WHAT THIS TASK INVOLVES.
Every line of the data must be retyped exactly as it stands.

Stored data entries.
Si -4.621 7.985 27.433
Si -1.544 7.992 27.377
Si 1.524 7.991 27.38
Si -1.531 2.639 27.453
Si 0.053 5.319 27.484
O -9.197 5.315 28.997
O 6.165 5.325 29
O -1.591 7.932 29.011
O -1.555 2.542 29.145
O 1.452 2.696 29.069
O -4.489 2.753 29.054
O 4.615 2.766 29.076
O -6.318 5.225 29.056
O -3.015 5.185 29.074
O 1.487 8.011 29.051
N 0.15 5.355 29.224
N 3.138 5.416 29.157
Zr 4.641 4.437 30.135
Zr -1.519 6.26 30.088
Zr 1.601 9.731 30.308
Zr -3.243 3.428 30.437
Zr 7.768 5.868 30.432
Zr 1.857 6.379 30.46
Zr 0.462 3.396 30.633
O -1.454 4.432 31.322
O -0.284 9.696 31.268
O -0.222 1.723 31.4
O 6.228 7.032 31.43
O 2.486 8.066 31.405
O 6.314 4.511 31.46
O -0.243 7.022 31.52
O 1.148 5.015 31.824
O -2.779 6.934 31.826
O -4.396 4.331 31.875
O 3.801 5.372 31.852
O 2.192 2.851 32.082
O -6.913 5.125 32.066
Zr -1.501 8.53 32.348
Ga -5.884 3.555 32.831
Ga -3.768 5.764 32.897
Ga 2.242 1.309 33.008
Zr 5.644 5.879 33.141
Zr -0.708 5.526 33.154
Zr 2.636 4.479 33.382
O 7.41 4.688 33.692
O -5.171 6.694 33.726
O 4.512 7.649 33.894
N -2.51 4.948 34.017
O -0.907 7.465 34.039
O 4.692 4.32 34.123
O 0.372 4.17 34.153
O 2.201 6.205 34.22
O 0.963 1.211 34.446
O -2.192 1.687 34.352
O -6.745 3.954 34.525
Ga 8.373 5.801 34.768
O 2.691 3.266 35.247
Zr -2.878 3.386 35.285
Zr 2.933 7.474 35.546
Zr -4.64 7.787 35.5
Ga -0.819 8.291 35.73
Zr 0.742 3.043 35.767
Zr -7.322 5.197 36.117
O -2.646 8.143 36.31
N -0.326 10.105 36.258
O -5.392 6.018 36.426
O 0.614 7.295 36.367
O -1.172 2.836 36.484
O -4.45 2.897 36.504
O -2.764 4.811 36.933
O 1.094 1.514 37.177
O 2.426 8.985 37.233
O 4.321 3.302 37.334
N 3.087 6.253 37.321
O 0.822 4.342 37.412
O 6.367 5.867 37.532
Zr -4.63 4.596 38.007
Zr -0.716 0.943 38.113
Zr 6.199 3.89 38.095
Zr -1.204 4.465 38.141
Ga 4.793 6.794 38.131
Zr 2.797 4.37 38.165
Zr 1.285 7.181 38.254
O -0.736 6.639 38.852
O -1.646 2.553 39.022
O -1.274 9.822 39.124
O 4.656 4.993 39.221
N -4.528 2.905 39.367
O -3.003 5.107 39.397
O -5.842 5.354 39.422
O 1.813 5.6 39.578
O 1.428 8.585 39.689
O 0.648 0.717 39.789
O -3.211 8.062 39.831
O 2.7 3.096 39.962
O -0.781 4.476 40.226
Zr -1.973 6.554 40.539
Ga -6.845 6.595 40.555
Zr -2.719 3.374 40.698
Zr -0.002 9.623 40.722
Zr -6.054 3.636 40.841
Zr 1.128 4.384 41.049
Zr 4.671 4.097 41.066
O -2.852 5.262 42.032
N -6.34 5.369 41.95
O -1.379 8.006 42.008
O -4.515 2.847 42.076
O 3.045 5.047 42.113
O 5.966 5.167 42.125
O 1.618 8.21 42.127
O -1.643 2.625 42.169
O 1.407 2.68 42.169
O -4.616 7.829 42.202
O 9.048 5.373 42.285
O 0.123 5.549 42.273
Si -4.591 2.691 43.745
Si -3.039 5.317 43.713
Si -6.209 5.364 43.678
Si -1.502 8.01 43.712
Si 3.068 5.286 43.779
Si 6.127 5.305 43.771
Si 1.55 8.037 43.76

EXPECTED OUTPUT.
Si -4.621 7.985 27.433
Si -1.544 7.992 27.377
Si 1.524 7.991 27.38
Si -1.531 2.639 27.453
Si 0.053 5.319 27.484
O -9.197 5.315 28.997
O 6.165 5.325 29
O -1.591 7.932 29.011
O -1.555 2.542 29.145
O 1.452 2.696 29.069
O -4.489 2.753 29.054
O 4.615 2.766 29.076
O -6.318 5.225 29.056
O -3.015 5.185 29.074
O 1.487 8.011 29.051
N 0.15 5.355 29.224
N 3.138 5.416 29.157
Zr 4.641 4.437 30.135
Zr -1.519 6.26 30.088
Zr 1.601 9.731 30.308
Zr -3.243 3.428 30.437
Zr 7.768 5.868 30.432
Zr 1.857 6.379 30.46
Zr 0.462 3.396 30.633
O -1.454 4.432 31.322
O -0.284 9.696 31.268
O -0.222 1.723 31.4
O 6.228 7.032 31.43
O 2.486 8.066 31.405
O 6.314 4.511 31.46
O -0.243 7.022 31.52
O 1.148 5.015 31.824
O -2.779 6.934 31.826
O -4.396 4.331 31.875
O 3.801 5.372 31.852
O 2.192 2.851 32.082
O -6.913 5.125 32.066
Zr -1.501 8.53 32.348
Ga -5.884 3.555 32.831
Ga -3.768 5.764 32.897
Ga 2.242 1.309 33.008
Zr 5.644 5.879 33.141
Zr -0.708 5.526 33.154
Zr 2.636 4.479 33.382
O 7.41 4.688 33.692
O -5.171 6.694 33.726
O 4.512 7.649 33.894
N -2.51 4.948 34.017
O -0.907 7.465 34.039
O 4.692 4.32 34.123
O 0.372 4.17 34.153
O 2.201 6.205 34.22
O 0.963 1.211 34.446
O -2.192 1.687 34.352
O -6.745 3.954 34.525
Ga 8.373 5.801 34.768
O 2.691 3.266 35.247
Zr -2.878 3.386 35.285
Zr 2.933 7.474 35.546
Zr -4.64 7.787 35.5
Ga -0.819 8.291 35.73
Zr 0.742 3.043 35.767
Zr -7.322 5.197 36.117
O -2.646 8.143 36.31
N -0.326 10.105 36.258
O -5.392 6.018 36.426
O 0.614 7.295 36.367
O -1.172 2.836 36.484
O -4.45 2.897 36.504
O -2.764 4.811 36.933
O 1.094 1.514 37.177
O 2.426 8.985 37.233
O 4.321 3.302 37.334
N 3.087 6.253 37.321
O 0.822 4.342 37.412
O 6.367 5.867 37.532
Zr -4.63 4.596 38.007
Zr -0.716 0.943 38.113
Zr 6.199 3.89 38.095
Zr -1.204 4.465 38.141
Ga 4.793 6.794 38.131
Zr 2.797 4.37 38.165
Zr 1.285 7.181 38.254
O -0.736 6.639 38.852
O -1.646 2.553 39.022
O -1.274 9.822 39.124
O 4.656 4.993 39.221
N -4.528 2.905 39.367
O -3.003 5.107 39.397
O -5.842 5.354 39.422
O 1.813 5.6 39.578
O 1.428 8.585 39.689
O 0.648 0.717 39.789
O -3.211 8.062 39.831
O 2.7 3.096 39.962
O -0.781 4.476 40.226
Zr -1.973 6.554 40.539
Ga -6.845 6.595 40.555
Zr -2.719 3.374 40.698
Zr -0.002 9.623 40.722
Zr -6.054 3.636 40.841
Zr 1.128 4.384 41.049
Zr 4.671 4.097 41.066
O -2.852 5.262 42.032
N -6.34 5.369 41.95
O -1.379 8.006 42.008
O -4.515 2.847 42.076
O 3.045 5.047 42.113
O 5.966 5.167 42.125
O 1.618 8.21 42.127
O -1.643 2.625 42.169
O 1.407 2.68 42.169
O -4.616 7.829 42.202
O 9.048 5.373 42.285
O 0.123 5.549 42.273
Si -4.591 2.691 43.745
Si -3.039 5.317 43.713
Si -6.209 5.364 43.678
Si -1.502 8.01 43.712
Si 3.068 5.286 43.779
Si 6.127 5.305 43.771
Si 1.55 8.037 43.76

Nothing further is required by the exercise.